**WHAT TO WORK ON:** Take the records below and retype them line by line, from the first line through the one containing "BaSrIn<sub>2</sub>Ge<sub>2</sub>H<sub>2</sub> in P3m1"; stop there.

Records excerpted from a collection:
--------

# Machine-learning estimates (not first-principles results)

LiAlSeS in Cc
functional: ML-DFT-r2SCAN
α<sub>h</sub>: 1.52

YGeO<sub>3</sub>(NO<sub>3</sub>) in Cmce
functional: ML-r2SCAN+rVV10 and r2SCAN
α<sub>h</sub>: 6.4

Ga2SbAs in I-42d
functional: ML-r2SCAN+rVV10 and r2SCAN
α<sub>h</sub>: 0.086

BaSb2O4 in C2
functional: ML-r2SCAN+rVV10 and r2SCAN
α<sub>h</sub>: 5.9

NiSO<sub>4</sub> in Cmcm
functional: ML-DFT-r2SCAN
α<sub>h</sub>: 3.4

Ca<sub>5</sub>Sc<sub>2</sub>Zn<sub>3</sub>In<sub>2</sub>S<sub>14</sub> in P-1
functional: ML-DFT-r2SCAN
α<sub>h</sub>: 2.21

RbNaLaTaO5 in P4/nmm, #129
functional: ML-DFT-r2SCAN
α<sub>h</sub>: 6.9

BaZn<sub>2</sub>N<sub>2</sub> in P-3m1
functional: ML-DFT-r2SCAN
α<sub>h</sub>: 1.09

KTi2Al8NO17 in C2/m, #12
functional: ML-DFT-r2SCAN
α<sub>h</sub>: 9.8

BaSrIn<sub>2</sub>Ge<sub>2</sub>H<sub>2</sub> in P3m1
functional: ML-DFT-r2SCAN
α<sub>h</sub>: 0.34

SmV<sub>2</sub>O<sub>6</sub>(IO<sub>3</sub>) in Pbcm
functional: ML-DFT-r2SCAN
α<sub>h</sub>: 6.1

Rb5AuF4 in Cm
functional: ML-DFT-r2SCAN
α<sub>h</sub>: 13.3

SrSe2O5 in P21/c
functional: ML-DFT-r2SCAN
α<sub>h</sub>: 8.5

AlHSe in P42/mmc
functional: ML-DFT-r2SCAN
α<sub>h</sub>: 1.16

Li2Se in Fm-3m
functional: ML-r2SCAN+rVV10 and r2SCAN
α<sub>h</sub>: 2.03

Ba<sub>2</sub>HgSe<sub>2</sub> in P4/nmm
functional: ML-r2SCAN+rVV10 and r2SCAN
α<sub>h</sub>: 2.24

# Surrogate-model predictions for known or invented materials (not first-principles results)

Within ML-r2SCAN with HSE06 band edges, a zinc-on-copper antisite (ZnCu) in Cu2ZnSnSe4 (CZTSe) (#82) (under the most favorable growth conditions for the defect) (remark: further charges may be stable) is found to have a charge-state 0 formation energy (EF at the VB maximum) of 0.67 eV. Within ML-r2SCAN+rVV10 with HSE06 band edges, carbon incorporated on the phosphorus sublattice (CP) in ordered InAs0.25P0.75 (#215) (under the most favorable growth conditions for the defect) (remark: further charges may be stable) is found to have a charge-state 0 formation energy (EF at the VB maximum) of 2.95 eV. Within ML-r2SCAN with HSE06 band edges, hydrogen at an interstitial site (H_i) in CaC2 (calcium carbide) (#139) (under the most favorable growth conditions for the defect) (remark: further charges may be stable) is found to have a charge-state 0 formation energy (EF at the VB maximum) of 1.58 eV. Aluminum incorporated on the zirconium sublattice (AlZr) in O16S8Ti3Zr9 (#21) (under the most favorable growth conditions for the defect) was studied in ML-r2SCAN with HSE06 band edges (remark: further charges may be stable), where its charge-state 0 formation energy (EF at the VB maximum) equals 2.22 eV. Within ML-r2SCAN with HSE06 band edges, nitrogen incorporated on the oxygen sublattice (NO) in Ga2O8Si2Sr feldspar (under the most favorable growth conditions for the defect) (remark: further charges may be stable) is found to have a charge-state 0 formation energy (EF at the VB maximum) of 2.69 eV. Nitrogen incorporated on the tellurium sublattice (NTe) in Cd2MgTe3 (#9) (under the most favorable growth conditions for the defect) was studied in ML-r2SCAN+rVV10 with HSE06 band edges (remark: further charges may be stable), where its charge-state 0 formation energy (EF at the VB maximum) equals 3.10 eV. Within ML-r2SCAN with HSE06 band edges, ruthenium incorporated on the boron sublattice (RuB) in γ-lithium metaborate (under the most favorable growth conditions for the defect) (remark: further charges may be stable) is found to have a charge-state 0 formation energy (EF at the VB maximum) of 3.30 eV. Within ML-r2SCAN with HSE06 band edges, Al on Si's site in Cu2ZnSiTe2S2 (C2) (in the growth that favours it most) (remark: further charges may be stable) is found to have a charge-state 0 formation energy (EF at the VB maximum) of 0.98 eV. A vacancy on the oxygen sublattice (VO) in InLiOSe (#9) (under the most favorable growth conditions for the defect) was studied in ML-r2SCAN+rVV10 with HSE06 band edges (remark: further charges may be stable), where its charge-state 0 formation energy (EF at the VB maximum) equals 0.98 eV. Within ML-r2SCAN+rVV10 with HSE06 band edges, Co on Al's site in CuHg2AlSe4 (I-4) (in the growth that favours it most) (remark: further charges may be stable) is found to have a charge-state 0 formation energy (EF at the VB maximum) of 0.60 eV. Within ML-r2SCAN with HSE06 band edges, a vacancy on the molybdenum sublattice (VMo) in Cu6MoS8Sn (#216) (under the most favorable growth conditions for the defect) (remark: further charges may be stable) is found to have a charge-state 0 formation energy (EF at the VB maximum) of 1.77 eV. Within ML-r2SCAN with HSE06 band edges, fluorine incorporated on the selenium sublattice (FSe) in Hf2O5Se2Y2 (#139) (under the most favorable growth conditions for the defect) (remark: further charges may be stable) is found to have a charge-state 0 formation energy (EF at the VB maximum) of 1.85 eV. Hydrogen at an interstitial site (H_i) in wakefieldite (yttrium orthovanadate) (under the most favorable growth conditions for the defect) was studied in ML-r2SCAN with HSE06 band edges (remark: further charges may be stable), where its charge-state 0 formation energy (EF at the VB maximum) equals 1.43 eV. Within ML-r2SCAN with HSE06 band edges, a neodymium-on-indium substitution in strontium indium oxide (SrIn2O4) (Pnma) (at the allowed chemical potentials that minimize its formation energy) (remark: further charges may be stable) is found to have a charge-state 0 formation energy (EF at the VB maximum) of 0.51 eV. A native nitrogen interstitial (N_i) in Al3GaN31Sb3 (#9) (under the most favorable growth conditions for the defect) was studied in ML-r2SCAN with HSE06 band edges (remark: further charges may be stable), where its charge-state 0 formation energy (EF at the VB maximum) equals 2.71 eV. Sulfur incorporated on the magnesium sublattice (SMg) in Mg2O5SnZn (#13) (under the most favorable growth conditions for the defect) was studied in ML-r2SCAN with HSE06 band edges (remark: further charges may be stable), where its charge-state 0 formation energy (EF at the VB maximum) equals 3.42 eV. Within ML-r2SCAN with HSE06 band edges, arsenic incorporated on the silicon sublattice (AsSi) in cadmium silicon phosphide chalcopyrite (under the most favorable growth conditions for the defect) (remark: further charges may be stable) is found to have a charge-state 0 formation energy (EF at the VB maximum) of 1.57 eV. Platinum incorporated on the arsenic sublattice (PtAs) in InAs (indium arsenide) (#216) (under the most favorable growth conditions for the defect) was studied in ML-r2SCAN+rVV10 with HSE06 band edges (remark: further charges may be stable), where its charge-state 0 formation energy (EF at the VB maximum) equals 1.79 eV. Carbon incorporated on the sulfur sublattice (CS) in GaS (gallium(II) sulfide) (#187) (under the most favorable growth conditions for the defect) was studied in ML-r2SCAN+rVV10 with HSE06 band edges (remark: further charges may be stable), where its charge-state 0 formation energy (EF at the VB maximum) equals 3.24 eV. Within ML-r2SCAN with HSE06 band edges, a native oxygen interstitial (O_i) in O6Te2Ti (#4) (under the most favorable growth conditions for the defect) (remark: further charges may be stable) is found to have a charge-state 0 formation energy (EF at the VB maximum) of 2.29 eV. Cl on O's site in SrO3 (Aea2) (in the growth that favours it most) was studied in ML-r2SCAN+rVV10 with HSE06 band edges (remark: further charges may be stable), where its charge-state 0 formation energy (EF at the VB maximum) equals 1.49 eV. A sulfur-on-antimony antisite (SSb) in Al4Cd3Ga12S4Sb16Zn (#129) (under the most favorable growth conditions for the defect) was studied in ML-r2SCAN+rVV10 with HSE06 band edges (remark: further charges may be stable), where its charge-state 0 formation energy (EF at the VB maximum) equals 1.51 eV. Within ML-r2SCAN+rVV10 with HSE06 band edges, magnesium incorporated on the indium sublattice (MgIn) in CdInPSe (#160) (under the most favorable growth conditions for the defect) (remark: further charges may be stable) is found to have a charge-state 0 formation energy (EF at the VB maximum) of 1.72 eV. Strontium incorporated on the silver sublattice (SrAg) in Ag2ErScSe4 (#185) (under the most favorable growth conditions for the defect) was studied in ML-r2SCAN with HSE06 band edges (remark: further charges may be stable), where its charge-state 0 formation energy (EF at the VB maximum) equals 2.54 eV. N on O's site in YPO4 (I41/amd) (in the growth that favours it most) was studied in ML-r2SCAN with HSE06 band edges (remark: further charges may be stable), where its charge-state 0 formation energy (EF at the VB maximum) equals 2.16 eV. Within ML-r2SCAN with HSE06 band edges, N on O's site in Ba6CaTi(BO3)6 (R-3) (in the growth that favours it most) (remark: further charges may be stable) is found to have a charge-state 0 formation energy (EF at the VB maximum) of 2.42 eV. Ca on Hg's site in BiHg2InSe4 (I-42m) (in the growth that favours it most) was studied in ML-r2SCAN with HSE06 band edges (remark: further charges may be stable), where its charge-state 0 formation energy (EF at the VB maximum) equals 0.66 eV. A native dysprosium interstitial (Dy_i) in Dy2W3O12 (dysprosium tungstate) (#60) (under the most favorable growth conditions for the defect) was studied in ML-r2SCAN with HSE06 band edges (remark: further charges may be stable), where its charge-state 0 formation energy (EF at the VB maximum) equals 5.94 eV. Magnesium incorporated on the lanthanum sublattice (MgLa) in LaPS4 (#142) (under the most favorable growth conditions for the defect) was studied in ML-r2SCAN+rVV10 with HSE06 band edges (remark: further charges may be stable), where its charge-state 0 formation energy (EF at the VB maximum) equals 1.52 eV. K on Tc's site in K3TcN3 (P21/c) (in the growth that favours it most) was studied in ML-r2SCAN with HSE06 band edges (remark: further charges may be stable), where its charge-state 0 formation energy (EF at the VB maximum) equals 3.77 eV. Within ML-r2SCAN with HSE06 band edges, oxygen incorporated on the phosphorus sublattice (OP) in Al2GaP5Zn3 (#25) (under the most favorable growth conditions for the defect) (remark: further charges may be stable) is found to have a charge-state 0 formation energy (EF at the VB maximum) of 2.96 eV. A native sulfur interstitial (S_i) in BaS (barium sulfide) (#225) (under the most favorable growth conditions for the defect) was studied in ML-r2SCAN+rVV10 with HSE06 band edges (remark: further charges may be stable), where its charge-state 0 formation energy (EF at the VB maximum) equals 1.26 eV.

--------

**RESULT FOR THIS EXERCISE:**
# Machine-learning estimates (not first-principles results)

LiAlSeS in Cc
functional: ML-DFT-r2SCAN
α<sub>h</sub>: 1.52

YGeO<sub>3</sub>(NO<sub>3</sub>) in Cmce
functional: ML-r2SCAN+rVV10 and r2SCAN
α<sub>h</sub>: 6.4

Ga2SbAs in I-42d
functional: ML-r2SCAN+rVV10 and r2SCAN
α<sub>h</sub>: 0.086

BaSb2O4 in C2
functional: ML-r2SCAN+rVV10 and r2SCAN
α<sub>h</sub>: 5.9

NiSO<sub>4</sub> in Cmcm
functional: ML-DFT-r2SCAN
α<sub>h</sub>: 3.4

Ca<sub>5</sub>Sc<sub>2</sub>Zn<sub>3</sub>In<sub>2</sub>S<sub>14</sub> in P-1
functional: ML-DFT-r2SCAN
α<sub>h</sub>: 2.21

RbNaLaTaO5 in P4/nmm, #129
functional: ML-DFT-r2SCAN
α<sub>h</sub>: 6.9

BaZn<sub>2</sub>N<sub>2</sub> in P-3m1
functional: ML-DFT-r2SCAN
α<sub>h</sub>: 1.09

KTi2Al8NO17 in C2/m, #12
functional: ML-DFT-r2SCAN
α<sub>h</sub>: 9.8

BaSrIn<sub>2</sub>Ge<sub>2</sub>H<sub>2</sub> in P3m1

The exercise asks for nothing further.